[Required action]: For the data that follows, report how many lines contain the word "strain", and nothing else.

[Stored data]
##############################

First-principles data

[PET-OMat-S (machine-learned potential)] Mg2ZnN2 [I4/mmm, #139], under an applied pressure of 4 GPa: average lattice thermal conductivity at 300 K = 11.49 W/(m·K), κL (⊥ c, 300 K) = 11.58 W/(m·K), κL,c(300 K) = 11.31 W/(m·K), mean phonon thermal conductivity κph at 300 K, excluding phonon-isotope scattering = 12.04 W/(m·K)
[LAK] Hf3MoRu2 [P4/mmm] (remark: doubtful: it includes the strain energy of another functional's geometry): E_form = -0.59 eV atom⁻¹
[BLYP] Si3CGe2 [I-4m2, #119], ε_[110] = -1.2%, uniaxial: average DOS within approximately ±0.2 eV of the Fermi level = 0.050 states/eV per atom, total energy per atom referenced to zero strain = 1.107 meV/atom, σ_uniaxial (tensile > 0) = -1.571 GPa
[DFT-HSE06] Rb2InBi [Cmcm] (remark: without LO-TO splitting): top zone-centre optical mode = 111 cm^-1
[r²SCAN+rVV10] Sn3GeO4 [I4mm, #107]: Γ-point frequency of the computational cell's topmost phonon branch = 550.8 cm^-1
[r²SCAN+D4] RbK2H3 [Immm, #71]: mean atomic volume = 24.7 A^3/atom
[HISS] Ba3NP [P6_3/mmc, #194]: min. optical phonon freq. at Γ (imag. as negative) = -34.45 cm^-1
[DFT-r2SCAN] BaScCuSe3 [Cmcm]: calculated Eg = 0.87 eV
[PET-MAD-S 1.6 (machine-learned potential)] CSi3 [P3m1]: mean atomic volume = 14.6 A^3/atom
[DFT-HSE06] CaIrFeGe2 [F222, #22]: average DOS within approximately ±0.4 eV of the Fermi level = 0.307 states/eV per atom, near-EF spin polarization = 20.97 %, maximum spin magnetic moment on a single atom = 3.247 Bohr magnetons
[r²SCAN+D3(BJ)] BaMgZnGa2 [F222, #22]: mean atomic volume = 23.2 A^3/atom
[DFT-PBEsol] SnZn4S5 [Imm2, #44]: conduction-band effective mass = 0.68 m_0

##############################

[Reply]: 2